> What the task asks: Each line in the data holding "Immm" should be listed.
-- Records provided follows --
Computed values

SmNiGe (Pnma), (101) surface plane, spin polarization neglected | r2SCAN | vacuum work function 2.8 eV
Th2SbN2 (I4/mmm), (103) surface | r2SCAN | vacuum work function 2.9 eV
Mg10Pd9Au2 (I4mm), (110) surface plane | r2SCAN | vacuum work function 4.1 eV
Ca2LaMg4Ge4 (Immm), (011) surface | r2SCAN | vacuum work function 2.4 eV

1. gaseous InMe3(C2H4), name: (ethylene)trimethylindium: ωB97X-D3(BJ) In Hirshfeld charge 0.51 e, Hirshfeld partial charge on each Me ligand -0.22 e, Hirshfeld group charge of the ethene (C2H4) moiety 0.15 e
2. gaseous As(NCO)3, name: tris(isocyanato)arsine: PBE0-D3(BJ)//ωB97X-D3(BJ) (remark: not checked against measurements) vertical ionization energy 10.37 eV, adiabatic ionisation potential (AIP) 9.77 eV, EA_ad 1.68 eV, vertical detachment energy (VDE) of the anion 3.81 eV
3. rutile TiO2 with 1 Dy for Ti and 1 Ta for Ti in 8 formula units, lowest arrangement found, stress-free, space group Cm, the ideal rutile cell's axes a ≤ b, single domain at 0 K and fixed strain: DFT-PBEsol (remark: the same calculation in r2SCAN+rVV10 missed its lab check; a very soft mode makes the permittivity uncertain along one axis; the cell is polar, so this may be a frozen ferroelectric's response; undoped rutile TiO2 comes out much too soft) mean static relative permittivity 194, static dielectric tensor component εaa 241, static dielectric constant along b 241, static εr along c 101
4. amorphous In-Zn-O with In:Zn = 1:1, Zn atom (neighbours O at 1.93, 1.96, 2.05 and 2.06 Å; H at 1.87 Å; nearest metal Zn at 2.77 Å; 1.87 Å from the defect) at interstitial H (charge 0; as H on metal; nearest metals Zn at 1.6 Å, Zn at 1.9 Å, In at 2.4 Å, Zn at 3.1 Å and Zn at 3.2 Å): HSE06 on r2SCAN geometries (remark: a learned potential made the glass; the structure isn't a minimum in HSE06; this form is never the stable one in HSE06) s-orbital spin population in the atom's PAW sphere -0.009 electrons, p-projected spin density integrated over the atomic PAW sphere -0.006 electrons, nd↑ − nd↓ in the atom's PAW sphere 0.040 electrons
5. Ta (space group Im-3m), C trapped at a vacancy: r2SCAN+rVV10 on rescaled r2SCAN geometries (remark: not checked against measurements) log10 of the vacancy concentration per host atom required to trap 50% of the C at 100 °C -7.0, log10 of the vacancy concentration per host atom required to trap 50% of the C at 400 °C -4.3, log10 of the vacancy concentration per host atom required to trap 50% of the C at 800 °C -3.0
6. InGaZnO4 (amorphous, low density, 5.24 g/cm³), O atom (bonded to 2 In and 1 Zn at 1.90 to 2.12 Å), defect-free, quenched sample 2: DFT-r2SCAN (remark: such values missed their lab check; a learned potential made the glass) NQCC C_Q for ¹⁷O 4.07 MHz, asymmetry ηQ of the quadrupole coupling tensor 0.75
7. H-covered Ge(110), reaction SnCl2(g) + H* → SnHCl2* (insertion in a surface bond) at a surface Ge atom, 1.36 nm² cell: r2SCAN+rVV10 ΔE_ZPE of the intrinsic activation barrier (adsorbed state → TS) -0.04 eV, zero-point correction to ETS, with the separated reactants as the zero of energy -0.04 eV, zero-point energy correction to the adsorption energy before reaction 0.01 eV, difference in zero-point energy between the product and the separated reactants (product minus reactants) 0.02 eV
8. bond scission of adsorbed SiH3I that gives SiH3* and I* on molybdenum (111): harmonic transition-state theory on rev-vdW-DF2 (remark: this method missed its lab check on barriers; it probably has a faster way to split; no saddle, as the path falls straight to the products; a reactant or product has no intact minimum) log10 of the backward rate constant in site⁻¹ s⁻¹ at 300 °C and unit coverages -6.9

First-principles data

Ag2SiSe3 [Cmc21] | DFT-r2SCAN | formation enthalpy -0.32 eV atom⁻¹
Mn5Ta4V [P4/mmm] | DFT-HSE06 (remark: doubtful: it includes the strain energy of another functional's geometry) | formation enthalpy 0.40 eV atom⁻¹
Ge2Sb3SiTe9 [Cm] | N12 (remark: doubtful: it includes the strain energy of another functional's geometry) | formation enthalpy -0.02 eV atom⁻¹
AuPd2Zn3 [P4/mmm] | PET-OMat-S (machine-learned potential) | formation enthalpy -0.45 eV atom⁻¹
Al5B2N7 [R3m] | DFT-PBEsol | formation enthalpy -1.17 eV atom⁻¹
Al2CoCu2 [I4mm] | DFT-PBEsol | formation enthalpy -0.23 eV atom⁻¹
CaMg3 [P63/mmc] | MS-PBEl (remark: doubtful: it includes the strain energy of another functional's geometry) | formation enthalpy -0.03 eV atom⁻¹
RhTiZn [P-3m1] | r2SCAN+rVV10 | formation enthalpy -0.64 eV atom⁻¹
AlAu2Ca2 [C2/c] | DFT-PBEsol | formation enthalpy -0.69 eV atom⁻¹
La4HfZrRu2As4O4 [I-42m] | vdW-DF (remark: doubtful: it includes the strain energy of another functional's geometry) | formation enthalpy -2.07 eV atom⁻¹
BeS2Se2Zn3 [R3m] | DFT-r2SCAN | formation enthalpy -0.93 eV atom⁻¹
CaGaGeRh2 [P4/nmm] | DFT (LDA) (remark: doubtful: it includes the strain energy of another functional's geometry) | formation enthalpy -0.78 eV atom⁻¹
BiCsN [C2/m] | DFT-PBEsol | formation enthalpy -0.26 eV atom⁻¹
N10Ta3V3 [Amm2] | MACE-MPA-0 (machine-learned potential) | formation enthalpy -0.80 eV atom⁻¹
NiPt4 [I4/m] | BEEF-vdW (remark: doubtful: it includes the strain energy of another functional's geometry) | formation enthalpy -0.02 eV atom⁻¹
CdMg2O4Zn [I-42m] | DFT-r2SCAN | formation enthalpy -2.11 eV atom⁻¹
La3Mn2N5 [Immm] | DFT-HSE06 (remark: not the ground state; doubtful: it includes the strain energy of another functional's geometry) | formation enthalpy -0.86 eV atom⁻¹
IrNi4Zn5 [P4/mmm] | DFT (LDA) (remark: doubtful: it includes the strain energy of another functional's geometry) | formation enthalpy -0.26 eV atom⁻¹
Sr4In3AuN4 [I4mm] | vdW-DF-C09 (remark: doubtful: it includes the strain energy of another functional's geometry) | formation enthalpy -0.74 eV atom⁻¹
Se6Sn2V [R-3], isolated sheet, layer number N = 1 | rVV10 (remark: not the ground state; doubtful) | formation enthalpy -0.25 eV atom⁻¹
Ca2AgAu3Ge2S4Se4 [P2] | DFT-HSE06 | formation enthalpy -0.72 eV atom⁻¹
Zn2GaPN4 [I-4] | PET-MAD-S 1.6 (machine-learned potential) | formation enthalpy -0.63 eV atom⁻¹
Al2O5SSi2 [Cm] | DFT-r2SCAN | formation enthalpy -2.53 eV atom⁻¹
lanthanum diselenide (LaSe2) [P21/c] | DFT-r2SCAN | formation enthalpy -2.03 eV atom⁻¹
Calculations on the product complex of the gas-phase silylation ScCp3 + SiH4 → Sc(SiH3)Cp2 + CpH (singlet) with PBE0-D3(BJ)//ωB97X-D3(BJ) (remark: not checked against measurements) yield a ΔH_298 with respect to the isolated reactants of 37.3 kJ/mol. With rev-vdW-DF2//r2SCAN+rVV10, we obtain for the reaction O-AlMe(OiPr)* + NH3 → O-Al(NH2)(OiPr)* + CH4 (co-reactant's ligand exchange; following O-H* + AlMe2(OiPr) → O-AlMe(OiPr)* + CH4; the grafted Al is bonded to one O and one OH of the surface) on α-cristobalite SiO2(101) surface with a single-silanol density of 4.9 nm⁻² (A = 1.63 nm² per surface cell) (remark: not checked against measurements) an adsorption energy before reaction (negative if bound) of -0.80 eV, an overall reaction energy, from separated reactants to separated products of -0.67 eV, an energy of reaction from isolated reactants to isolated products, at the best site identified of -0.87 eV, a reaction energy excluding product desorption (separated reactants to adsorbed products) of -0.81 eV and a product desorption energy of 0.14 eV. With rev-vdW-DF2//r2SCAN+rVV10, we obtain for the reaction BH3(g) → BH2* + H* (dissociative adsorption) at the two atoms of one dimer (bare Si and bare Si) on clean silicon (001) 2×1 surface under an equibiaxial in-plane strain of −1.5% (A = 2.29 nm² per surface cell) (remark: not checked against measurements) an adsorption energy before reaction (negative if bound) of -1.92 eV and an E(product) − E(separated reactants) of -1.89 eV. With a mean-field microkinetic model on rev-vdW-DF2 (worse than guessing on published processes), we obtain for thermal atomic layer deposition of IrAl from IrF6 followed by AlH(CH3)2 on the mixed Al/Ir-terminated IrAl(110) surface (doses: 10 Pa for 2 s then 100 Pa for 10 s, with 5 s purges) (remark: this model missed its lab check; some by-products' volatility is assumed; saturation is unsure, as dense layers rebuild the surface; no growth of IrAl, with solid AlF3 favoured; that may be false, as this functional puts deposition too far uphill; the co-reactant alone keeps depositing its own metal) a net number of Al atoms deposited per unit area per cycle at 300 °C of 0.00 atoms/nm² and a net number of Ir atoms deposited per unit area per cycle at 300 °C of 0.00 atoms/nm². With PBE0-D3(BJ)//ωB97X-D3(BJ), we obtain for the gas-phase dissociative electron attachment e⁻ + SiEt → Si + C2H5⁻ (remark: not checked against measurements) a thermodynamic threshold (T = 0 K) of 3.16 eV. With HSE06 on r2SCAN geometries, we obtain for a Zn atom (bonded to 4 O at 1.93 to 2.00 Å) in a-In–Ga–Zn–O with cation ratio In:Ga:Zn = 3:1:2 (defect-free, melt-quenched sample 5) (remark: such values missed their lab check; a learned potential made the glass) a ⁶⁷Zn C_Q of 16.0 MHz. Calculations on InMe2Cl adsorbed on hydroxylated α-Al2O3(0001), with 15.3 bridging OH per nm² (coverage 0.73 per nm², intact) with r2SCAN+rVV10 yield an adsorbate net charge from Bader analysis of -0.04 e and a vacuum level shift ΔE_vac due to adsorption of 0.80 eV. Calculations on cubic TiN (titanium nitride) (Fm-3m) (under uniaxial compression along [110], all other stress components relaxed) with RPBE (remark: past the first instability in r2SCAN) yield a compressive load per unit instantaneous area at 20% axial shortening of 116.0 GPa, a compressive load per unit instantaneous area at 22% axial shortening of 123.0 GPa, a compressive load per unit instantaneous area at 23% axial shortening of 124.5 GPa, a compressive load per unit instantaneous area at 24% axial shortening of 125.9 GPa, a compressive load per unit instantaneous area at 25.2% axial shortening of 129.1 GPa and a compressive load per unit instantaneous area at 26% axial shortening of 128.0 GPa. With optB88-vdW//rev-vdW-DF2, we obtain for the decomposition of CH3CHCH* into CH2CHCH* and H* over Si/Ti-terminated TiSi2(131) in the C54 phase (lattice constants ordered a < b < c) (remark: not checked against measurements) a ΔE of reaction with adsorbates at infinite separation of 0.08 eV. With RPBE ΔSCF on r2SCAN+rVV10 geometries, we obtain for a surface Ru atom (bonded to 9 Ru, and to N and Zr of the adsorbate; 0.2 Å above the adsorbate-free surface's top heavy atom) beside intact adsorbed Zr(NMe2)4 on bare Ru(0001) (coverage 0.99 per nm²) (remark: its lab check passed, but had no case like this) a Ru 3d5/2 core-level binding energy (CLBE, Fermi-level reference, aligned to one measured peak) of 279.78 eV and a Ru 3d5/2 relative binding energy (substrate line set to zero) of -0.22 eV. Calculations on 1T-nickel ditelluride (r2SCAN-optimized geometry) with r2SCAN + Boltzmann transport with a constant mean free path (remark: this method missed its lab check; without dispersion, so weakly bound layers or chains may lie too far apart) yield an apparent carrier concentration from the magnitude of the mean Hall coefficient at 295 K of 2.34 ×10²² cm⁻³ and a Hall mobility per nm of mean free path at 295 K of 1.78 cm²/Vs. Calculations on a Si dangling bond (backed by two Ge and one O) near the interface of HfO2/SiO2 on Si0.75Ge0.25(001) strained to Si (0.4 Å into the Si0.75Ge0.25 from interface 4, the lower (001) face of Si0.75Ge0.25 against SiO2, total charge +1, reaction: Si-H → bare Si + H in a nearby bond) with DFT-r2SCAN (remark: one path at one site in one model; the bonds that change differ from those named; the same calculation in HSE06 missed its lab check) yield an energy of the transition state relative to the neutral passivated site alone and a hole at the valence edge of Si0.75Ge0.25 of 3.01 eV and an energy of the final state relative to the neutral passivated site alone and a hole at the valence edge of Si0.75Ge0.25 of 1.92 eV. With rev-vdW-DF2, we obtain for ZnCl* + H* → Zn* + HCl* on the W(110) surface (remark: this method missed its lab check; no saddle was found on the path) a proposed-path barrier height with the reactants adsorbed far apart as the zero of energy of 2.16 eV. With HSE06 on r2SCAN geometries, we obtain for a Ga atom (bonded to 4 O; 3.74 Å from the defect) at interstitial H (charge +1; as a hydroxyl; nearest metals Ga at 2.4 Å, Ga at 2.5 Å, Ga at 2.7 Å, Ga at 3.1 Å and Ga at 3.3 Å) in amorphous Ga2O3 (remark: such values missed their lab check; a learned potential made the glass; includes a lasting rearrangement of the glass; the sign means little, as η is near 1) a NQCC C_Q for Ga-71 of 21.0 MHz. Calculations on the dissociative attachment process e + IrOF3 → F⁻ + IrOF2 in the gas phase with PBE0-D3(BJ)//ωB97X-D3(BJ) (remark: not checked against measurements) yield a thermodynamic threshold (T = 0 K) of -0.39 eV. Calculations on an isolated pair of neutral V and Pb atoms (lowest electronic state found, classical scattering by the repulsive part of the potential, by centre-of-mass energy) with scalar-relativistic MP2 (remark: not checked against measurements; less sure, as one determinant describes the pair poorly) yield a transport cross section at 100 eV of 4.92 Å², a transport cross section at 300 eV of 3.01 Å², a transport cross section at 1000 eV of 1.64 Å² and a transport cross section at 3000 eV of 0.882 Å². With r2SCAN+rVV10, we obtain for polar orthorhombic (Pca21) HfO2 with Al on 6.25% of the cation sites and compensating vacancies on 1.56% of the O sites (clamped to the polar phase's (111) plane at -2% biaxial strain, in its own lowest orientation, one quasi-random Hf30Al2O63 cell) (remark: not checked against measurements; the best-oriented polar phase is strongly distorted) a smallest of the three pseudocubic lattice parameters of 4.999 Å, an intermediate pseudocubic lattice parameter of 5.020 Å and a largest of the three pseudocubic cell lengths of 5.202 Å. Calculations on an In atom (bonded to 5 O at 2.07 to 2.25 Å) in a-In–Ga–Zn–O with cation ratio In:Ga:Zn = 4:1:1 (defect-free, melt-quenched sample 1) with r2SCAN with semicore states (remark: such values missed their lab check, which had only other elements; a learned potential made the glass) yield a ¹¹⁵In C_Q of -232 MHz. Calculations on monoclinic (P21/c) Hf0.5Zr0.5O2 with Gd on 6.25% of the cation sites and compensating vacancies on 1.56% of the O sites (stress-free, one quasi-random Hf15Zr15Gd2O63 cell) with r2SCAN+rVV10 (remark: not checked against measurements) yield a Hill-averaged bulk modulus of 190 GPa and a shear modulus G (VRH) of 91 GPa. Calculations on an O atom (bonded to 1 Ga and 3 Zn; 3.74 Å from the defect) at interstitial H (charge -1; as a hydroxyl; nearest metals Ga at 2.4 Å, Ga at 2.7 Å, In at 2.7 Å, Ga at 2.8 Å and Ga at 3.1 Å) in a-In–Ga–Zn–O with cation ratio In:Ga:Zn = 2:1:1 with LAK on r2SCAN geometries (remark: such values missed their lab check; a learned potential made the glass; the structure isn't a minimum in HSE06; it may ionize in a larger cell; metals trap two of the electrons, and in HSE06 such forms are almost never as stable as charge +1) yield a ¹⁷O quadrupolar coupling constant C_Q of -2.80 MHz. With DD-r2SCAN, we obtain for Sn_Ga-v_O in monoclinic InGaZnO4 (IGZO) (P2/m) (cation-ordered structure, O site coordinated by 2 Ga + 2 Zn, average distance 1.99 Å, total magnetic moment 0 μB for q = +3 and 1 μB for q = +2, metastable configuration for q = +3) (remark: one charge is never the lowest (negative U); the pair isn't bound at some charges; such barriers missed their lab check, and real ones can be far lower) an activation barrier for capture of an electron at charge +3, Marcus model of 0.23 eV, a height of the crossing point above the initial-state minimum in the configuration coordinate diagram, hole capture at q = +2 of 0.00 eV and a Marcus hole-capture barrier, q = +2 of 0.00 eV. With ωB97M-V//ωB97X-D3(BJ), we obtain for the gas-phase dissociative ionization e⁻ + GaMe3(OMe2) → GaMe3 + Me2O⁺ + 2 e⁻ (remark: not checked against measurements) a thermodynamic threshold (T = 0 K) of 10.27 eV. Calculations on hexagonal MoNiP2 (P6_3/mmc) (r2SCAN-optimized geometry) with r2SCAN + Boltzmann transport with a constant mean free path (remark: this method missed its lab check; the mean Hall coefficient's sign depends on the scattering that is assumed; the bands' parts of the mean Hall coefficient nearly cancel, so unequal scattering could change even its sign) yield a weak-field ordinary Hall coefficient at 295 K with the magnetic field along the a axis of 2.23 ×10⁻¹⁰ m³/C, a low-field ordinary Hall coefficient RH at 295 K for B ∥ c of -9.69 ×10⁻¹⁰ m³/C and an ordinary ⟨RH⟩ (295 K, B → 0, orientation average) of -1.74 ×10⁻¹⁰ m³/C. With DD-PBE0 on HSE06 geometries, we obtain for C_O in rocksalt magnesium oxide (charge -1, spin 1/2, about D3d symmetry, nucleus: Mg with 5 O at 2.10 to 2.17 Å and 1 C at 2.11 Å, 2.11 Å from the atom with the most spin, mean of 6 alike) a ²⁵Mg quadrupolar coupling constant CQ of -11.2 MHz and a ∫(ρ↑ − ρ↓) dV over the atom's Voronoi cell of 0.029 electrons.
-- Records provided concluded --
> Answer section:
Ca2LaMg4Ge4 (Immm), (011) surface | r2SCAN | vacuum work function 2.4 eV
La3Mn2N5 [Immm] | DFT-HSE06 (remark: not the ground state; doubtful: it includes the strain energy of another functional's geometry) | formation enthalpy -0.86 eV atom⁻¹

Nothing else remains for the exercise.